**Task directions**.
Once you have read the data below, write it all out exactly.

━━━ Data block ━━━

With CCSD(T) with measured sublimation enthalpies, we obtain for Mo(CH2CHCH2)4 (g) + 24 N2O (g) = Mo (s) + 12 CO2 (g) + 10 H2 (g) + 24 N2 (g) a reaction enthalpy at 298 K of -73.44 eV.
Calculations on the reaction Rh(CH2CHCH2)(CO)2(g) + 1/2 H2(g) → Rh(s) + CH3CHCH2(g) + 2 CO(g) with CCSD(T) with measured sublimation enthalpies yield a reaction enthalpy at 298 K of -0.06 eV.
Calculations on the reaction Ru(tmm)(CO)3(g) + H2(g) → Ru(s) + 2 C2H4(g) + 3 CO(g) (tmm: trimethylenemethane) with CCSD(T) with measured sublimation enthalpies yield a reaction enthalpy at 298 K of 1.69 eV.
Calculations on the reaction Ir(acac)(CO)2(g) + 6 HCOOH(g) → Ir(s) + 13 CO(g) + 13/2 H2(g) + 3 H2O(g) (acac: acetylacetonate) with CCSD(T) with measured sublimation enthalpies yield a reaction enthalpy at 298 K of 7.82 eV.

━━━

**Exercise response**.
With CCSD(T) with measured sublimation enthalpies, we obtain for Mo(CH2CHCH2)4 (g) + 24 N2O (g) = Mo (s) + 12 CO2 (g) + 10 H2 (g) + 24 N2 (g) a reaction enthalpy at 298 K of -73.44 eV.
Calculations on the reaction Rh(CH2CHCH2)(CO)2(g) + 1/2 H2(g) → Rh(s) + CH3CHCH2(g) + 2 CO(g) with CCSD(T) with measured sublimation enthalpies yield a reaction enthalpy at 298 K of -0.06 eV.
Calculations on the reaction Ru(tmm)(CO)3(g) + H2(g) → Ru(s) + 2 C2H4(g) + 3 CO(g) (tmm: trimethylenemethane) with CCSD(T) with measured sublimation enthalpies yield a reaction enthalpy at 298 K of 1.69 eV.
Calculations on the reaction Ir(acac)(CO)2(g) + 6 HCOOH(g) → Ir(s) + 13 CO(g) + 13/2 H2(g) + 3 H2O(g) (acac: acetylacetonate) with CCSD(T) with measured sublimation enthalpies yield a reaction enthalpy at 298 K of 7.82 eV.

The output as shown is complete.